▶ _Description of the task_
Beginning with the first line of the data below, extract each line up to and including the one containing "CoTe6O13 (space group". Copy them exactly and add nothing.

▶ _Records from a data source_
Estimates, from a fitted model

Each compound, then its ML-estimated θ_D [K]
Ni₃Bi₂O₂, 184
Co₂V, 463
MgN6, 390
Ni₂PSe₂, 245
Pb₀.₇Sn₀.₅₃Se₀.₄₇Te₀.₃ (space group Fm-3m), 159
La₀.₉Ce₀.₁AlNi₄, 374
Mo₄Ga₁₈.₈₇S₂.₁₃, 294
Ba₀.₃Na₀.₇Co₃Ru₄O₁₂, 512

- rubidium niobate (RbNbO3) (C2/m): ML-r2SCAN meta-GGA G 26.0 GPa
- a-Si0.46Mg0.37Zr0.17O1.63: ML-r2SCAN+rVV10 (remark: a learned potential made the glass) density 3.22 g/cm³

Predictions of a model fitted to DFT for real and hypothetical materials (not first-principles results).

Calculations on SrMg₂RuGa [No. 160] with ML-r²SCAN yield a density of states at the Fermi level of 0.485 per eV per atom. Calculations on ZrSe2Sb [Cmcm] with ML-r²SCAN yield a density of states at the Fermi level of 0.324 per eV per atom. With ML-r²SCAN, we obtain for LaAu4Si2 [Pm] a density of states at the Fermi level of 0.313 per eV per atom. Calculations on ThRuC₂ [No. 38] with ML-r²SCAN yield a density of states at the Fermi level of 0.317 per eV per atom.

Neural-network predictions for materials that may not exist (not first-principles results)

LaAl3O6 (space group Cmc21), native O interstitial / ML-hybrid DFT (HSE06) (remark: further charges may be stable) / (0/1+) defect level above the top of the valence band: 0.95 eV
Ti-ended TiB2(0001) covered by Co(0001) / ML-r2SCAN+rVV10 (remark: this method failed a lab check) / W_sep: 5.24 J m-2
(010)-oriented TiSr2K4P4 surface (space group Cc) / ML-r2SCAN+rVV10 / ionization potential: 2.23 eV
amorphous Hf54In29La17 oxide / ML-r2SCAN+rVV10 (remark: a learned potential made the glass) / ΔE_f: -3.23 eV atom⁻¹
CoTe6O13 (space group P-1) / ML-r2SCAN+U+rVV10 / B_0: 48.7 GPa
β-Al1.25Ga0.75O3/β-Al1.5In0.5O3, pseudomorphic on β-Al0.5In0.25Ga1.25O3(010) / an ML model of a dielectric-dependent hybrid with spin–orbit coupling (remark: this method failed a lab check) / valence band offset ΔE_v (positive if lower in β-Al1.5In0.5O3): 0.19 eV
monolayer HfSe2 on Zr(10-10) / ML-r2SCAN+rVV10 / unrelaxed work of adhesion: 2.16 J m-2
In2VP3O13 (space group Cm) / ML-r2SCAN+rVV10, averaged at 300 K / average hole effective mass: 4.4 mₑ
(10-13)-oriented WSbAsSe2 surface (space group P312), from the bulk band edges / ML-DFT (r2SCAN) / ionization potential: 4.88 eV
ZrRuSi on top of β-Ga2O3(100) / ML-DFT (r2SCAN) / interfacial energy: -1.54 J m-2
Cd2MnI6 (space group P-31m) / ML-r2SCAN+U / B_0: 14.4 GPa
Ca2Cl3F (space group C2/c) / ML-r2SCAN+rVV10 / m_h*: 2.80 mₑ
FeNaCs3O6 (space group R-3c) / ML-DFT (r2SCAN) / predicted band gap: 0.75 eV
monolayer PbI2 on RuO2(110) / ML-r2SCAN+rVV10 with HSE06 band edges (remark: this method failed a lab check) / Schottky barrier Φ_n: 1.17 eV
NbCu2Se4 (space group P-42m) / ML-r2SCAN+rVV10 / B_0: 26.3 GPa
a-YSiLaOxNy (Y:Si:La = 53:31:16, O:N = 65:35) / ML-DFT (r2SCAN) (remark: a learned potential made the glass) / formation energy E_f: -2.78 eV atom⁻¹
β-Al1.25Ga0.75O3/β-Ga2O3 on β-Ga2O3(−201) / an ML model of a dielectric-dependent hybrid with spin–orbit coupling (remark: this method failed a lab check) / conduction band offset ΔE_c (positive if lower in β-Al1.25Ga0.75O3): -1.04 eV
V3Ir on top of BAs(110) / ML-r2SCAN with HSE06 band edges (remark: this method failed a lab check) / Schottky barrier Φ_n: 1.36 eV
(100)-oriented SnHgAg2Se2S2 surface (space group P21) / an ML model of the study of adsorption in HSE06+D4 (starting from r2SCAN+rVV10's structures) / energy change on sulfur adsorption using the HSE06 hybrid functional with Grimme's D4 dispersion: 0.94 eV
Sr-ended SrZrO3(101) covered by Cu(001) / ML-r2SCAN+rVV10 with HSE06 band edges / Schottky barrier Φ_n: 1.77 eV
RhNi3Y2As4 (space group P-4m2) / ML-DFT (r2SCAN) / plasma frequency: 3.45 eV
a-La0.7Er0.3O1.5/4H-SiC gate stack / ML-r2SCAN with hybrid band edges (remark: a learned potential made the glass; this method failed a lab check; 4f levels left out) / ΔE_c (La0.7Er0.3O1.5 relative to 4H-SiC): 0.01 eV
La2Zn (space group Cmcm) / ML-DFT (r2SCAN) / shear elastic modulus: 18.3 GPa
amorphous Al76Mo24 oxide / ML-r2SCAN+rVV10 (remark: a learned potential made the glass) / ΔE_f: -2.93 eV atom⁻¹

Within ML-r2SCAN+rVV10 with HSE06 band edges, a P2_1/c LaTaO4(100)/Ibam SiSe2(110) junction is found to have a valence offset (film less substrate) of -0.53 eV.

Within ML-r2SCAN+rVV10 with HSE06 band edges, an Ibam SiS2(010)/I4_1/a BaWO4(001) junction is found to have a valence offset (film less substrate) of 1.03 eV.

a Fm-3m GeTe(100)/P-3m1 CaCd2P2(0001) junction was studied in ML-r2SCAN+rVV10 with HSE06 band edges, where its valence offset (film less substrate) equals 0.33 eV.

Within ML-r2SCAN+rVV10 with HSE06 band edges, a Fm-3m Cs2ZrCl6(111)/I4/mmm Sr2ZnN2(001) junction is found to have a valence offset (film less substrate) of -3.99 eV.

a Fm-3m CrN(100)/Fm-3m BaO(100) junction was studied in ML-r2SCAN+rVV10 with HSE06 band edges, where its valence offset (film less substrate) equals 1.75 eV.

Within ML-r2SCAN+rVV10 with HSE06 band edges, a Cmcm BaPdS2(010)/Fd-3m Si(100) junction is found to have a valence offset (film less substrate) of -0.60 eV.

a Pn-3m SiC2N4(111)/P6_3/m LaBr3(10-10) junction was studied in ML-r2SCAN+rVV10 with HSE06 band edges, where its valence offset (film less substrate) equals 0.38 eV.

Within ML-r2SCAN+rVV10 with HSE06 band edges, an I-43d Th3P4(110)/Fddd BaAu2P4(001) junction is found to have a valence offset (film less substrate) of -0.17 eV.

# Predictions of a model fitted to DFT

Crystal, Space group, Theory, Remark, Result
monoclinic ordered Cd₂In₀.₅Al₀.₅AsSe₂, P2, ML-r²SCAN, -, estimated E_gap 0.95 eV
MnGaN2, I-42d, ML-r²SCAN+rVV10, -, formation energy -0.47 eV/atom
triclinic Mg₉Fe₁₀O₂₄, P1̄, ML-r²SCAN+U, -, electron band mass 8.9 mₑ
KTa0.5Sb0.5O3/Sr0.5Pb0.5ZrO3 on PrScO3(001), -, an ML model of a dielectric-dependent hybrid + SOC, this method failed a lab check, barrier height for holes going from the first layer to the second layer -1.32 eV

▶ _Result of this exercise_
Estimates, from a fitted model

Each compound, then its ML-estimated θ_D [K]
Ni₃Bi₂O₂, 184
Co₂V, 463
MgN6, 390
Ni₂PSe₂, 245
Pb₀.₇Sn₀.₅₃Se₀.₄₇Te₀.₃ (space group Fm-3m), 159
La₀.₉Ce₀.₁AlNi₄, 374
Mo₄Ga₁₈.₈₇S₂.₁₃, 294
Ba₀.₃Na₀.₇Co₃Ru₄O₁₂, 512

- rubidium niobate (RbNbO3) (C2/m): ML-r2SCAN meta-GGA G 26.0 GPa
- a-Si0.46Mg0.37Zr0.17O1.63: ML-r2SCAN+rVV10 (remark: a learned potential made the glass) density 3.22 g/cm³

Predictions of a model fitted to DFT for real and hypothetical materials (not first-principles results).

Calculations on SrMg₂RuGa [No. 160] with ML-r²SCAN yield a density of states at the Fermi level of 0.485 per eV per atom. Calculations on ZrSe2Sb [Cmcm] with ML-r²SCAN yield a density of states at the Fermi level of 0.324 per eV per atom. With ML-r²SCAN, we obtain for LaAu4Si2 [Pm] a density of states at the Fermi level of 0.313 per eV per atom. Calculations on ThRuC₂ [No. 38] with ML-r²SCAN yield a density of states at the Fermi level of 0.317 per eV per atom.

Neural-network predictions for materials that may not exist (not first-principles results)

LaAl3O6 (space group Cmc21), native O interstitial / ML-hybrid DFT (HSE06) (remark: further charges may be stable) / (0/1+) defect level above the top of the valence band: 0.95 eV
Ti-ended TiB2(0001) covered by Co(0001) / ML-r2SCAN+rVV10 (remark: this method failed a lab check) / W_sep: 5.24 J m-2
(010)-oriented TiSr2K4P4 surface (space group Cc) / ML-r2SCAN+rVV10 / ionization potential: 2.23 eV
amorphous Hf54In29La17 oxide / ML-r2SCAN+rVV10 (remark: a learned potential made the glass) / ΔE_f: -3.23 eV atom⁻¹
CoTe6O13 (space group P-1) / ML-r2SCAN+U+rVV10 / B_0: 48.7 GPa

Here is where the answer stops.